# [Task brief]
Copy every entry precisely.
───── Raw data
Ti 1.96 9.691 22.065
Ti 1.963 13.563 22.061
Pb -0.79 3.88 22.182
Pb -0.79 7.746 22.182
Pb 4.932 7.756 22.193
Pb -0.79 11.62 22.193
O 3.279 1.943 23.227
O 0.409 5.813 23.217
O 3.277 5.813 23.216
O 6.134 5.813 23.228
O 0.409 9.688 23.223
O 3.279 9.683 23.227
O 6.131 9.688 23.223
O 3.281 13.563 23.227
O 4.827 3.876 24.646
O -0.896 7.751 24.645
O 4.827 7.75 24.646
O 4.826 11.625 24.645
Ti -0.647 5.813 24.92
Ti 5.077 5.813 24.925
Ti -0.649 9.686 24.926
Ti 5.073 9.69 24.926
Pb 2.325 3.878 25.052
Pb -3.395 7.749 25.053
Pb 2.325 7.748 25.052
Pb 2.326 11.627 25.053
O 3.513 1.938 26.089
O 0.664 5.813 26.092
O 3.512 5.813 26.086
O 6.387 5.813 26.099
O 0.664 9.687 26.096
O 3.513 9.688 26.089
O 6.386 9.689 26.096
O 3.513 13.563 26.088
O 2.21 3.876 27.513
O 2.21 7.75 27.513
O 7.932 7.751 27.514
O 2.21 11.625 27.514
Ti 2.458 1.938 27.787
Ti 2.459 5.813 27.786
Ti 2.458 9.688 27.787
Ti 2.459 13.563 27.787
Pb -0.288 3.876 27.911
Pb -0.288 7.75 27.911
Pb 5.434 7.751 27.912
Pb -0.288 11.625 27.912
O 3.769 1.939 28.961
O 0.896 5.813 28.953
O 3.77 5.813 28.961
O 6.618 5.813 28.954
O 0.896 9.687 28.953
O 3.769 9.688 28.961
O 6.618 9.688 28.953
O 3.77 13.563 28.961
O 5.313 3.875 30.378
O -0.41 7.75 30.378
O 5.312 7.75 30.378
O 5.312 11.626 30.378
Ti -0.159 5.813 30.647
Ti 5.563 5.813 30.648
Ti -0.159 9.688 30.647
Ti 5.563 9.688 30.647
Pb 2.82 3.876 30.767
Pb -2.902 7.75 30.766
Pb 2.82 7.75 30.767
Pb 2.82 11.625 30.766
O 3.997 1.938 31.817
O 1.152 5.813 31.824
O 3.997 5.813 31.817
O 6.874 5.813 31.824
O 1.152 9.688 31.824
O 3.997 9.688 31.817
O 6.873 9.688 31.824
O 3.997 13.563 31.817
O 2.689 3.876 33.241
O 2.689 7.75 33.241
O 8.41 7.75 33.241
O 2.689 11.625 33.241
Ti 2.929 1.938 33.505
Ti 2.929 5.813 33.505
Ti 2.929 9.688 33.505
Ti 2.929 13.563 33.505
Pb 0.195 3.876 33.615
Pb 0.195 7.75 33.615
Pb 5.917 7.75 33.615
Pb 0.195 11.625 33.615
O 4.243 1.938 34.69
O 1.367 5.813 34.672
O 4.243 5.813 34.69
O 7.089 5.813 34.673
O 1.367 9.688 34.673
O 4.243 9.688 34.69
O 7.089 9.688 34.673
O 4.243 13.563 34.69
O 5.763 3.876 36.083
O 0.041 7.75 36.083
O 5.763 7.75 36.083
O 5.763 11.625 36.083
Pb 3.204 3.876 36.439
Ti 0.222 5.813 36.358
Ti 5.944 5.813 36.358
Pb -2.518 7.75 36.439
Pb 3.204 7.75 36.439
Ti 0.222 9.688 36.358
Ti 5.944 9.688 36.358
Pb 3.204 11.625 36.439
──────────
# [Solution to this problem]
Ti 1.96 9.691 22.065
Ti 1.963 13.563 22.061
Pb -0.79 3.88 22.182
Pb -0.79 7.746 22.182
Pb 4.932 7.756 22.193
Pb -0.79 11.62 22.193
O 3.279 1.943 23.227
O 0.409 5.813 23.217
O 3.277 5.813 23.216
O 6.134 5.813 23.228
O 0.409 9.688 23.223
O 3.279 9.683 23.227
O 6.131 9.688 23.223
O 3.281 13.563 23.227
O 4.827 3.876 24.646
O -0.896 7.751 24.645
O 4.827 7.75 24.646
O 4.826 11.625 24.645
Ti -0.647 5.813 24.92
Ti 5.077 5.813 24.925
Ti -0.649 9.686 24.926
Ti 5.073 9.69 24.926
Pb 2.325 3.878 25.052
Pb -3.395 7.749 25.053
Pb 2.325 7.748 25.052
Pb 2.326 11.627 25.053
O 3.513 1.938 26.089
O 0.664 5.813 26.092
O 3.512 5.813 26.086
O 6.387 5.813 26.099
O 0.664 9.687 26.096
O 3.513 9.688 26.089
O 6.386 9.689 26.096
O 3.513 13.563 26.088
O 2.21 3.876 27.513
O 2.21 7.75 27.513
O 7.932 7.751 27.514
O 2.21 11.625 27.514
Ti 2.458 1.938 27.787
Ti 2.459 5.813 27.786
Ti 2.458 9.688 27.787
Ti 2.459 13.563 27.787
Pb -0.288 3.876 27.911
Pb -0.288 7.75 27.911
Pb 5.434 7.751 27.912
Pb -0.288 11.625 27.912
O 3.769 1.939 28.961
O 0.896 5.813 28.953
O 3.77 5.813 28.961
O 6.618 5.813 28.954
O 0.896 9.687 28.953
O 3.769 9.688 28.961
O 6.618 9.688 28.953
O 3.77 13.563 28.961
O 5.313 3.875 30.378
O -0.41 7.75 30.378
O 5.312 7.75 30.378
O 5.312 11.626 30.378
Ti -0.159 5.813 30.647
Ti 5.563 5.813 30.648
Ti -0.159 9.688 30.647
Ti 5.563 9.688 30.647
Pb 2.82 3.876 30.767
Pb -2.902 7.75 30.766
Pb 2.82 7.75 30.767
Pb 2.82 11.625 30.766
O 3.997 1.938 31.817
O 1.152 5.813 31.824
O 3.997 5.813 31.817
O 6.874 5.813 31.824
O 1.152 9.688 31.824
O 3.997 9.688 31.817
O 6.873 9.688 31.824
O 3.997 13.563 31.817
O 2.689 3.876 33.241
O 2.689 7.75 33.241
O 8.41 7.75 33.241
O 2.689 11.625 33.241
Ti 2.929 1.938 33.505
Ti 2.929 5.813 33.505
Ti 2.929 9.688 33.505
Ti 2.929 13.563 33.505
Pb 0.195 3.876 33.615
Pb 0.195 7.75 33.615
Pb 5.917 7.75 33.615
Pb 0.195 11.625 33.615
O 4.243 1.938 34.69
O 1.367 5.813 34.672
O 4.243 5.813 34.69
O 7.089 5.813 34.673
O 1.367 9.688 34.673
O 4.243 9.688 34.69
O 7.089 9.688 34.673
O 4.243 13.563 34.69
O 5.763 3.876 36.083
O 0.041 7.75 36.083
O 5.763 7.75 36.083
O 5.763 11.625 36.083
Pb 3.204 3.876 36.439
Ti 0.222 5.813 36.358
Ti 5.944 5.813 36.358
Pb -2.518 7.75 36.439
Pb 3.204 7.75 36.439
Ti 0.222 9.688 36.358
Ti 5.944 9.688 36.358
Pb 3.204 11.625 36.439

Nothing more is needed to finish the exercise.